Your goal. Beginning with the line that contains "theory | result |" in the material below, print each line exactly until the line that contains "H -0.7 eV |" has been printed, then stop.

The data.

ML-r²SCAN gives Ga1 Tb2 Ti3 (P63/mmc, #194) a Young's modulus E of 99 GPa.
ML-r²SCAN gives Hf4 N2 Sb1 Sn1 (P-6m2, #187) a Young's modulus E of 186 GPa.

Ca2TiSb3 (space group Cmcm, No. 63) | ML-r²SCAN+rVV10 | energy of formation: -0.86 eV/atom
TlAgBa2Nb4Te (space group P-42m, No. 111), neutral Te vacancy (V_Te), Te-rich chemical potentials | ML-r²SCAN+rVV10 | defect formation energy: 4.38 eV
ordered Cs1.5Rb0.5NpS3 (space group C2/m, No. 12) | ML-r²SCAN+rVV10 | mean electron mass: 11.9 m_e
ordered Hf0.5Ti0.5P (space group P-3m1, No. 164), (10-12)-oriented surface | ML-r2SCAN | surface energy: 1.56 J/m2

Ti5SnSb2 in I4/mcm, No. 140 / ML-r2SCAN / elastic constant (C66) 78.8 GPa
Sr2Zn3AuGe4 in P-4m2, No. 115 / ML-r2SCAN / elastic constant (C66) 30.8 GPa
MnSnRuO6 in P42nm / ML-r2SCAN+U / elastic constant (C66) 216.3 GPa
Y4AsSe2F in P2/m, No. 10 / ML-r2SCAN / elastic constant (C66) 46.8 GPa
LaMg9Ag3 in C2/m, No. 12 / ML-r2SCAN / elastic constant (C66) 24.8 GPa
Ac4HoInTeS in I4/mmm / ML-r2SCAN+rVV10 / elastic constant (C66) 29.5 GPa
Li3CoSiO5 in Pna21, No. 33 / ML-r2SCAN / elastic constant (C66) 44.3 GPa
Zr4Au2In4Sn in P2/m, No. 10 / ML-r2SCAN / elastic constant (C66) 57.0 GPa
Ta5Mo4In in P4/mmm, No. 123 / ML-r2SCAN / elastic constant (C66) 72.6 GPa
La2ScAu3Ge4 in P-4m2, No. 115 / ML-r2SCAN / elastic constant (C66) 41.4 GPa
YInSnAg in P4mm, No. 99 / ML-r2SCAN / elastic constant (C66) 38.9 GPa
Zr5Cu4Ga in P4/mmm, No. 123 / ML-r2SCAN / elastic constant (C66) 47.3 GPa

- Ni8 S18 Si1 Zr8 (No. 12): ML-HSE06 predicted E_gap 0.11 eV
- As4 Hg1 Li2 Mg1 Zn1 (No. 115): ML-HSE06 with spin-orbit coupling predicted E_gap 0.46 eV
- Cs3Ag3As2 (R-3m): ML-DD-RSH-CAM with spin-orbit coupling predicted E_gap 2.26 eV
- Co2 Cr3 Mn1 S8 (No. 53): ML-HSE06 predicted E_gap 0.77 eV
- I1 Sb1 Sr2 (No. 166): ML-HSE06 predicted E_gap 1.71 eV
- Ga1 In1 S5 U2 (No. 36): ML-HSE06 predicted E_gap 0.78 eV
- Ag2 Cl6 Mo1 Tl1 (No. 148): ML-HSE06 predicted E_gap 3.40 eV
- N5 O1 Rb5 Ti3 (No. 20): ML-HSE06 predicted E_gap 2.77 eV
- CdPbI4 (C2/m): ML-HSE06 predicted E_gap 2.85 eV
- NiIn4Sb4S (C2221): ML-HSE06 predicted E_gap 0.08 eV
- Bi2 Cu3 Na1 S8 Sb2 (No. 8): ML-HSE06 predicted E_gap 1.52 eV
- C9H10N2O (P-1): ML-G0W0 with spin-orbit coupling predicted E_gap 5.09 eV
- RhS2 (Pa-3): ML-HSE06 predicted E_gap 0.00 eV
- I4 Mn1 Sn1 (No. 13): ML-HSE06 predicted E_gap 2.92 eV
- As3 Ge3 S3 Se1 W2 (No. 174): ML-HSE06 predicted E_gap 1.19 eV
- Bi4 Te5 Y5 (No. 139): ML-HSE06 predicted E_gap 0.00 eV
Estimates, from a fitted model

ML-estimated polycrystalline bulk modulus [GPa]:
RbFeGe3H3O6 is 33.5
YHO2 is 103
Sr3ScZn is 21.8
Li5InSe4 is 33.9
P6Zn3Ge4S22 is 21.9
HIr is 262
Nd2W3O9.6N2.4 is 87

Approximate values from a learned model for possibly hypothetical materials (not first-principles results)

B2 Cl8 Hg1 in P6$_3$ | ML-r2SCAN+U and HSE06 | static dielectric constant 5.24
O6 Os1 Ra2 Y1 in Fm-3m | ML-r²SCAN | static dielectric constant 21.7
tetrapotassium orthosilicate in P2$_1$/c | ML-r2SCAN+U and HSE06 | static dielectric constant 7.0
Ca2 La1 Mo1 N1 O5 in C2/c | ML-r2SCANh | static dielectric constant 15.3
Nd2 O5 Sn1 in Pnma | ML-r2SCANh | static dielectric constant 14.4
La2 O6 Rb3 Y1 in C2/m | ML-r2SCAN and HSE06 | static dielectric constant 18.2
calcium dibromide in Fm-3m | ML-PBE0 | static dielectric constant 7.8
F4 Mn1 O3 Ti2 in Cc | ML-r²SCAN | static dielectric constant 25.2
La2Mo3O12 in P21/c | ML-r²SCAN | static dielectric constant 11.4
N2 Pt1 Se2 in C2/m | ML-r2SCAN and r2SCAN+rVV10 | static dielectric constant 9.1
C$_{19}$H$_{13}$BrO in P-1 | ML-r²SCAN | static dielectric constant 3.98
As2 Ba1 Ca1 Zn1 in Cmc2$_1$ | ML-r2SCAN and r2SCAN+rVV10 | static dielectric constant 17.5
Co1 La1 O6 Sr1 Ta1 in Pc | ML-r2SCAN+U and HSE06 | static dielectric constant 23.6
Ca2Ho4Te4Se3S in P2/m | ML-r2SCAN and r2SCAN+rVV10 | static dielectric constant 14.3
Ge5 O12 Zn2 in P2$_1$2$_1$2$_1$ | ML-r²SCAN | static dielectric constant 9.6
KAuS in Cmcm | ML-r2SCAN and r2SCAN+rVV10 | static dielectric constant 7.2
Fe1 O1 Se1 Zn1 in Pnma | ML-r2SCAN and HSE06 | static dielectric constant 10.8
Ba2 Fe1 La1 O5 in Imma | ML-r2SCAN+U and HSE06 | static dielectric constant 26.5
Fe1 In1 O10 Sb5 in P4$_2$/mbc | ML-r²SCAN | static dielectric constant 13.0
Mn5 N10 Ti1 W3 in Ima2 | ML-r²SCAN | static dielectric constant 24.1
GaO in P41212 | ML-r2SCANh | static dielectric constant 7.0
K2 Po4 Rb2 Zr1 in Cc | ML-r²SCAN | static dielectric constant 7.5
NaTaTe2O in C2/c | ML-GGA-PBEsol | static dielectric constant 28.1
Na4LiAt5 in R-3m | ML-r2SCAN and r2SCAN+rVV10 | static dielectric constant 8.8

Sb2Te5 (C2/c)
functional: ML-DFT-r2SCAN
ion-clamped dielectric constant: 20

Neural-network predictions:

We ran ML-r2SCAN meta-GGA on the (111) surface of Na4LiOsO6 (space group C2/m) and found that its E_surf is 0.59 J/m2.
We ran ML-HSE06 hybrid DFT on a-Sb₂₇Se₂₃Si₈Te₄₂ (remark: a learned potential made the glass) and found that its predicted Eg (without band tails) is 1.58 eV.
Neural-network predictions for possibly hypothetical materials

| formula | symmetry | case | theory | result |
|---|---|---|---|---|
| ZrCo2As2(10-10) | P6222 | - | ML-RPBE | DFT-RPBE adsorption energy E_ads of H -0.7 eV |
| Au2GeC(0001) | P63/mmc | - | an ML model of the study of adsorption in HSE06+D4 (starting from r2SCAN's structures) | E_ads(Cl) from HSE06+D4 -0.5 eV |
| Zr5TiN5 | C2/m | (010) surface | ML-RPBE | ΔE_CO* (RPBE) -2.9 eV |
| Ca5GaGe2(321) | I4/mcm | - | an ML model of the study of adsorption in HSE06+D4 (starting from r2SCAN's structures) | E_ads(H) from HSE06+D4 -0.9 eV |
| HfTa3Si4(10-1) | Pm | - | ML-RPBE | ΔE_OH* (RPBE) -1.2 eV |
| Hf6MnGe(221) | Pm-3 | - | ML-r2SCAN | adsorption energy E_ads of H at the r2SCAN level -1.2 eV |
| RbCr8C4Se8(0001) | P3m1 | - | ML-RPBE | DFT-RPBE adsorption energy E_ads of N 2.3 eV |
| ZrTiZn3Ga2Ge(112) | Pmm2 | - | ML-RPBE | DFT-RPBE adsorption energy E_ads of H -0.4 eV |
| CaCoGa(401) | C2/m | - | an ML model of the study of adsorption in HSE06+D4 (starting from r2SCAN's structures) | E_ads(C) from HSE06+D4 2.4 eV |
| MnMg(001) | P4/nmm | - | ML-r2SCAN | adsorption energy E_ads of C at the r2SCAN level 2.8 eV |
| SrMg11Au(11-1) | C2/m | - | an ML model of the study of adsorption in HSE06 (starting from r2SCAN+rVV10's structures) | adsorption energy E_ads of S at the HSE06 level -2.3 eV |
| Fe3TiSi | P213 | (111) surface | ML-r2SCAN | adsorption energy E_ads of O at the r2SCAN level -2.2 eV |
| PrCoGaH2(21-30) | P63/mmc | - | ML-RPBE | ΔE_CO* (RPBE) -1.3 eV |
| Pd2PtCu2Au2(10-1) | C2/m | - | ML-RPBE | DFT-RPBE adsorption energy E_ads of C 2.7 eV |
| CuGaOS(100) | P21/c | - | an ML model of the study of adsorption in HSE06+D4 (starting from r2SCAN's structures) | ΔE_ads(CO) at the HSE06-D4 level -0.6 eV |
| Y3Ti3ReIrN2(010) | Fmmm | - | ML-RPBE | DFT-RPBE adsorption energy E_ads of H -0.9 eV |
| Sc5NiTe2(211) | Pbam | - | ML-RPBE | DFT-RPBE adsorption energy E_ads of H -1.0 eV |
| Ru7PuO16(010) | Immm | - | ML-RPBE | DFT-RPBE adsorption energy E_ads of Cl -0.3 eV |
| Y2Te3 | R-3 | (0001) surface | an ML model of the study of adsorption in HSE06+D4 (starting from r2SCAN's structures) | ΔE_ads(CO) at the HSE06-D4 level -0.7 eV |
| ordered NiTe0.125S0.875(110) | F-43m | - | ML-RPBE | DFT-RPBE adsorption energy E_ads of H 0.0 eV |
| TlNb3O9 | P21/m | (10-1) surface | an ML model of the study of adsorption in HSE06 (starting from r2SCAN+rVV10's structures) | CO adsorption energy (HSE06) -0.5 eV |
| SrLaPd4(102) | Pmmm | - | an ML model of the study of adsorption in HSE06+D4 (starting from r2SCAN's structures) | E_ads(H) from HSE06+D4 -0.8 eV |
| YMn6Si2(112) | P4/mmm | - | ML-r2SCAN | adsorption energy E_ads of H at the r2SCAN level -0.8 eV |
| TiCoGe(21-31) | P-62m | - | an ML model of the study of adsorption in HSE06 (starting from r2SCAN+rVV10's structures) | adsorption energy E_ads of Cl at the HSE06 level -2.2 eV |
# Properties predicted by machine learning for materials that may not exist (not first-principles results)

Hf3Si2 on O-terminated diamond(111) by ML-DFT-r2SCAN => interfacial energy γ -5.72 J m-2
MgIn/diamond (100) by ML-DFT-r2SCAN => interfacial energy γ 3.91 J m-2
YGa/O-terminated diamond (100) by ML-DFT-r2SCAN => interfacial energy γ -5.53 J m-2
ScRh3/O-terminated diamond (100) by ML-DFT-r2SCAN => interfacial energy γ -3.41 J m-2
Within ML-r2SCAN, a-Si₀.₅₉Ta₀.₄₁O₂.₂₀₅ (remark: a learned potential made the glass) is found to have a dielectric constant κ (static) of 8.
Within ML-r2SCAN+rVV10, YCdAsSe (C2/m) is found to have an average electron effective mass of 0.5 m_0.
YCo9Sn2 (P4/mbm) was studied in ML-r2SCAN, where its modulus of rigidity equals 48 GPa.
P on S's site in KDyS2 (R-3m) (in the growth that favours it most) was studied in ML-r2SCAN+rVV10 with HSE06 band edges (remark: further charges may be stable), where its energy of defect formation with the Fermi level at the gap centre equals 1.3 eV.
Within ML-r2SCAN, dilute-limit Ti incorporation in Ag (Fm3̄m) is found to have a heat of solution with respect to the pure elemental solute of 0.6 eV.
1L ZrS₃ on a ZrSiSe electrode was studied in ML-r2SCAN+rVV10 with HSE06 band edges (remark: this method failed a lab check), where its n-type Schottky barrier equals 0.3 eV.
Eu2GaO3F (P4/nmm) was studied in ML-HSE06, where its predicted E_gap equals 0.7 eV.
H-terminated diamond(110) covered by Hf₂Pd was studied in ML-r2SCAN with HSE06 band edges (remark: this method failed a lab check), where its n-type Schottky barrier equals 4.9 eV.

# Values estimated by a neural network for materials that may not exist

Sc solute in Al at 800 K; ML-r²SCAN; ΔG_seg (bulk → GB): -0.36 eV
Sr solute in Ti at 650 K; ML-r²SCAN; ΔG_seg (bulk → GB): -0.48 eV
P solute in Co at 700 K; ML-r²SCAN; ΔG_seg (bulk → GB): -0.85 eV
Cd-doped hcp-Co at 600 K; ML-r²SCAN; ΔG_seg (bulk → GB): -0.59 eV
Ir solute in Pt at 500 K; ML-r²SCAN; ΔG_seg (bulk → GB): 0.04 eV
F solute in Cu at 850 K; ML-r²SCAN; ΔG_seg (bulk → GB): -0.90 eV
Tl solute in Ta at 600 K; ML-r²SCAN; ΔG_seg (bulk → GB): -0.53 eV
P in Ni at 700 K; ML-r²SCAN; ΔG_seg (bulk → GB): -1.02 eV
Sc solute in Ir at 750 K; ML-r²SCAN; ΔG_seg (bulk → GB): -0.58 eV
As solute in Al at 900 K; ML-r²SCAN; ΔG_seg (bulk → GB): -0.46 eV
H in Pt at 600 K; ML-r²SCAN; ΔG_seg (bulk → GB): -0.14 eV
V solute in Al at 600 K; ML-r²SCAN; ΔG_seg (bulk → GB): -0.22 eV
Se solute in Pd at 800 K; ML-r²SCAN; ΔG_seg (bulk → GB): -0.70 eV
Ba solute in Al at 850 K; ML-r²SCAN; ΔG_seg (bulk → GB): -2.20 eV
H solute in Al at 400 K; ML-r²SCAN; ΔG_seg (bulk → GB): -0.23 eV
I solute in Co at 700 K; ML-r²SCAN; ΔG_seg (bulk → GB): -1.26 eV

| formula | space group | functional | shear modulus [GPa] |
|---|---|---|---|
| Ba2Y3Sn4 | P21/c | ML-r2SCAN | 28.8 |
# ML estimates for possibly hypothetical materials (not calculations)

ML-HSE06 with spin–orbit coupling gives In0.125Ga0.875As0.1875Sb0.8125/In0.125Al0.375Ga0.5Sb on GaSb(001) (remark: this method failed a lab check) an electron barrier from the first layer into the second of 0.6 eV. ML-HSE06 with spin–orbit coupling gives GaAs/AlxGa1−xP (x = 0.5625) on GaAs(001) (remark: this method failed a lab check) an electron barrier from the first layer into the second of -0.1 eV. ML-HSE06 with spin–orbit coupling gives ZnxCd1−xSe (x = 0.1875)/ZnxCd1−xSe (x = 0.125) on GaSb(001) (remark: this method failed a lab check) an electron barrier from the first layer into the second of 0.0 eV. ML-HSE06 with spin–orbit coupling gives Si1−xGex (x = 0.875)/AlSb on Si(001) (remark: this method failed a lab check) an electron barrier from the first layer into the second of -0.3 eV. ML-HSE06 with spin–orbit coupling predicts that HgxCd1−xTe (x = 0.25)/CdxMg1−xTe (x = 0.5) on CdTe(001) (remark: this method failed a lab check) has an electron barrier from the first layer into the second of 0.8 eV. ML-HSE06 with spin–orbit coupling predicts that InxGa1−xAs (x = 0.5)/GaAs1−xPx (x = 0.25) on InP(001) (remark: this method failed a lab check) has an electron barrier from the first layer into the second of 0.3 eV. ML-HSE06 with spin–orbit coupling predicts that GaAs/GaAs0.0625P0.9375 on GaP(110) (remark: this method failed a lab check) has an electron barrier from the first layer into the second of 0.3 eV. ML-HSE06 with spin–orbit coupling predicts that AlSb/GaAs1−xSbx (x = 0.9375) on InP(110) (remark: this method failed a lab check) has an electron barrier from the first layer into the second of 0.0 eV.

# Machine-learning estimates for real and hypothetical materials

compound & space group & functional & remark & result \\
\hline
Ca2YPaN4 & P2/m & ML-DFT-r2SCAN & - & hole mass 1.0 m_e \\
amorphous (ZrO$_2$)$_{0.59}$(MgO)$_{0.33}$(SiO$_2$)$_{0.08}$ & - & ML-r2SCAN+rVV10 & a learned potential made the glass & formation energy -3.4 eV/atom \\
Bi8Te5Se5S2 & P21 & ML-DFT-r2SCAN & - & predicted band gap 0.9 eV \\
Ca2YNbO6 & P21/c & ML-DFT-HSE06 & - & electronic permittivity 4.0 \\
Ga$_{0.8125}$Al$_{0.1875}$As/In$_{0.1875}$Al$_{0.25}$Ga$_{0.5625}$As$_{0.3125}$Sb$_{0.6875}$ heterojunction on Al$_{0.8125}$Ga$_{0.1875}$Sb(001) & - & ML-HSE06 + SOC & this method failed a lab check & hole barrier from the first layer into the second -0.1 eV \\
Re$_4$TcC$_3$ & P$\bar{6}$m2 & ML-DFT-r2SCAN & - & shear modulus 249 GPa \\
BiYS3 & P21/m & ML-r2SCAN and r2SCAN+rVV10 & - & static dielectric constant 24 \\
Cd0.1875Zn0.8125O/AlN on Al0.25Ga0.75N(10−10) & - & ML-HSE06 + SOC & this method failed a lab check & hole barrier from the first layer into the second 0.9 eV \\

Problem solution.
| formula | symmetry | case | theory | result |
|---|---|---|---|---|
| ZrCo2As2(10-10) | P6222 | - | ML-RPBE | DFT-RPBE adsorption energy E_ads of H -0.7 eV |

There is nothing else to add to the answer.